> **DIRECTIONS FOR THIS TASK**:
Give the entries again in full. Nothing may be altered.

-=-=-

First-principles data

Q: What does LDA give for InGaTe2(101) surface [No. 140] (t_film = 5.2 Å)?
A: The ionization potential is 4.72 eV.

Q: What does GGA-PBEsol give for CaCu2O3 [Pmmn]?
A: The density of states within about 0.4 eV of the Fermi level is 0.284 states/eV per atom.

Q: What does GGA-PBEsol give for Co3Al(11-20) surface [No. 187] (t_film = 6.4 Å)?
A: The mean distance to the nearest neighbour is 2.365 Å, the distance between the film's outermost nuclei is 5.693 Å and the shortest distance between two atoms is 2.306 Å.

Task: estimate the r2SCAN+SOC result for AgCu2SbTe4 [No. 121].
Answer: density of states within about 0.4 eV of the Fermi level 0.270 states/eV per atom

Task: estimate the r²SCAN result for Na on a lattice site (Na_Au) in fcc gold (1 out of 27) (remark: doubtful).
Answer: density of states within about 0.4 eV of the Fermi level 0.277 states/eV per atom

Q: What does HSE give for high-pressure uranium trioxide(100) surface (t_film = 7.8 Å)?
A: The mean distance to the nearest neighbour is 1.876 Å, the distance between the film's outermost nuclei is 7.725 Å and the shortest distance between two atoms is 1.746 Å.

Task: estimate the rMS-RPBEl result for Bi2S2Se(010) surface [No. 71] (t_film = 13.8 Å) (remark: doubtful: it includes the strain energy of another functional's geometry).
Answer: surface energy 0.13 J/m2

Q: What does PBEsol+D3 give for Cs5AgBr4(110) surface [No. 139] (t_film = 7.2 Å) (remark: doubtful: it includes the strain energy of another functional's geometry)?
A: The surface energy is 0.20 J/m2.

Task: estimate the GFN1-xTB (tight binding) result for neutral Cu at an interstitial site (Cu_i) in Ge5Si2C [No. 35] (calculated in a cell of 32 atoms).
Answer: density of states within about 0.4 eV of the Fermi level 0.372 states/eV per atom

Q: What does GGA-PBEsol give for CdHg2STe2 [No. 44]?
A: The shear modulus (Hill average) is 14.11 GPa, the Young's modulus (Hill average) is 38.45 GPa, the Poisson's ratio (Hill average) is 0.363, the longitudinal speed of sound in a polycrystal is 3.030 km/s, the transverse speed of sound in a polycrystal is 1.406 km/s and the elastic Debye temperature is 150.0 K.

Task: estimate the r2SCAN+rVV10 result for a neutral Sc vacancy in SrSc2FeO6 [R-3] (30-atom cell, from the pure elements) (remark: doubtful: it includes the strain energy of another functional's geometry).
Answer: formation energy 7.23 eV

Task: estimate the AM05 result for Mg4SnSiO8 [No. 156].
Answer: calculated widest gap near the Fermi level 3.113 eV and calculated gap between filled and empty levels 3.113 eV

Task: estimate the HSE result for Ta3WRu2(101) surface [No. 123] (t_film = 6.0 Å).
Answer: work function 4.31 eV

Task: estimate the r²SCAN result for Nb2PdSi2 [No. 127].
Answer: formation energy -0.62 eV/atom

Q: What does HSE12 give for a neutral vacant Pd site (Va_Pd) (site 3 of 3) in Ca2Pd4AlGe3 [No. 115] (calculated in a cell of 30 atoms)?
A: The density of states within about 0.4 eV of the Fermi level is 0.381 states/eV per atom.

Q: What does vdW-DF3-opt1 give for RuSn(110) surface [No. 221] (t_film = 18.1 Å)?
A: The work function is 4.82 eV.

Q: What does HSEsol give for ScHfTaO6 [P42nm]?
A: The calculated smallest direct gap is 5.149 eV.

Q: What does r²SCAN give for a slab model of the (0001) surface of Zr2CuZn6 (ca. 11 Å thick, in the ordered crystal's own setting, outermost Zn sites occupied by Ag)?
A: The calculated band gap is 0.00 eV.

Q: What does HSE give for N replacing O (N_O) (site 3 of 4) in Be2La2O5 [No. 15] (1 out of 20)?
A: The calculated widest gap near the Fermi level is 3.164 eV, the calculated gap between filled and empty levels is 2.145 eV, the net spin moment of the cell is 1 μB and the largest spin moment on one atom is 0.556 μB.

Q: What does HLE17 give for InAl2As3 [No. 31]?
A: The electron effective mass is 0.09 m_e.

Task: estimate the PBEsol+SOC result for Ni8Sb(001) surface [No. 139] (t_film = 3.6 Å).
Answer: work function 4.85 eV

Q: What does r²SCAN give for Cd replacing In (Cd_In) (4-fold site) in MgZnIn4O8 [No. 160] (25% Cd doping)?
A: The net spin moment of the cell is 1 μB and the largest spin moment on one atom is 0.174 μB.

Task: estimate the r²SCAN result for PtCu2Al(010) surface [No. 12] (t_film = 8.3 Å) (remark: doubtful).
Answer: density of states within about 0.2 eV of the Fermi level 0.367 states/eV per atom

Q: What does GGA-PBEsol give for Rb2Cu2HfTe4 [No. 21]?
A: The volume is 30.5 Å³/atom.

-=-=-

> **RESPONSE**:
First-principles data

Q: What does LDA give for InGaTe2(101) surface [No. 140] (t_film = 5.2 Å)?
A: The ionization potential is 4.72 eV.

Q: What does GGA-PBEsol give for CaCu2O3 [Pmmn]?
A: The density of states within about 0.4 eV of the Fermi level is 0.284 states/eV per atom.

Q: What does GGA-PBEsol give for Co3Al(11-20) surface [No. 187] (t_film = 6.4 Å)?
A: The mean distance to the nearest neighbour is 2.365 Å, the distance between the film's outermost nuclei is 5.693 Å and the shortest distance between two atoms is 2.306 Å.

Task: estimate the r2SCAN+SOC result for AgCu2SbTe4 [No. 121].
Answer: density of states within about 0.4 eV of the Fermi level 0.270 states/eV per atom

Task: estimate the r²SCAN result for Na on a lattice site (Na_Au) in fcc gold (1 out of 27) (remark: doubtful).
Answer: density of states within about 0.4 eV of the Fermi level 0.277 states/eV per atom

Q: What does HSE give for high-pressure uranium trioxide(100) surface (t_film = 7.8 Å)?
A: The mean distance to the nearest neighbour is 1.876 Å, the distance between the film's outermost nuclei is 7.725 Å and the shortest distance between two atoms is 1.746 Å.

Task: estimate the rMS-RPBEl result for Bi2S2Se(010) surface [No. 71] (t_film = 13.8 Å) (remark: doubtful: it includes the strain energy of another functional's geometry).
Answer: surface energy 0.13 J/m2

Q: What does PBEsol+D3 give for Cs5AgBr4(110) surface [No. 139] (t_film = 7.2 Å) (remark: doubtful: it includes the strain energy of another functional's geometry)?
A: The surface energy is 0.20 J/m2.

Task: estimate the GFN1-xTB (tight binding) result for neutral Cu at an interstitial site (Cu_i) in Ge5Si2C [No. 35] (calculated in a cell of 32 atoms).
Answer: density of states within about 0.4 eV of the Fermi level 0.372 states/eV per atom

Q: What does GGA-PBEsol give for CdHg2STe2 [No. 44]?
A: The shear modulus (Hill average) is 14.11 GPa, the Young's modulus (Hill average) is 38.45 GPa, the Poisson's ratio (Hill average) is 0.363, the longitudinal speed of sound in a polycrystal is 3.030 km/s, the transverse speed of sound in a polycrystal is 1.406 km/s and the elastic Debye temperature is 150.0 K.

Task: estimate the r2SCAN+rVV10 result for a neutral Sc vacancy in SrSc2FeO6 [R-3] (30-atom cell, from the pure elements) (remark: doubtful: it includes the strain energy of another functional's geometry).
Answer: formation energy 7.23 eV

Task: estimate the AM05 result for Mg4SnSiO8 [No. 156].
Answer: calculated widest gap near the Fermi level 3.113 eV and calculated gap between filled and empty levels 3.113 eV

Task: estimate the HSE result for Ta3WRu2(101) surface [No. 123] (t_film = 6.0 Å).
Answer: work function 4.31 eV

Task: estimate the r²SCAN result for Nb2PdSi2 [No. 127].
Answer: formation energy -0.62 eV/atom

Q: What does HSE12 give for a neutral vacant Pd site (Va_Pd) (site 3 of 3) in Ca2Pd4AlGe3 [No. 115] (calculated in a cell of 30 atoms)?
A: The density of states within about 0.4 eV of the Fermi level is 0.381 states/eV per atom.

Q: What does vdW-DF3-opt1 give for RuSn(110) surface [No. 221] (t_film = 18.1 Å)?
A: The work function is 4.82 eV.

Q: What does HSEsol give for ScHfTaO6 [P42nm]?
A: The calculated smallest direct gap is 5.149 eV.

Q: What does r²SCAN give for a slab model of the (0001) surface of Zr2CuZn6 (ca. 11 Å thick, in the ordered crystal's own setting, outermost Zn sites occupied by Ag)?
A: The calculated band gap is 0.00 eV.

Q: What does HSE give for N replacing O (N_O) (site 3 of 4) in Be2La2O5 [No. 15] (1 out of 20)?
A: The calculated widest gap near the Fermi level is 3.164 eV, the calculated gap between filled and empty levels is 2.145 eV, the net spin moment of the cell is 1 μB and the largest spin moment on one atom is 0.556 μB.

Q: What does HLE17 give for InAl2As3 [No. 31]?
A: The electron effective mass is 0.09 m_e.

Task: estimate the PBEsol+SOC result for Ni8Sb(001) surface [No. 139] (t_film = 3.6 Å).
Answer: work function 4.85 eV

Q: What does r²SCAN give for Cd replacing In (Cd_In) (4-fold site) in MgZnIn4O8 [No. 160] (25% Cd doping)?
A: The net spin moment of the cell is 1 μB and the largest spin moment on one atom is 0.174 μB.

Task: estimate the r²SCAN result for PtCu2Al(010) surface [No. 12] (t_film = 8.3 Å) (remark: doubtful).
Answer: density of states within about 0.2 eV of the Fermi level 0.367 states/eV per atom

Q: What does GGA-PBEsol give for Rb2Cu2HfTe4 [No. 21]?
A: The volume is 30.5 Å³/atom.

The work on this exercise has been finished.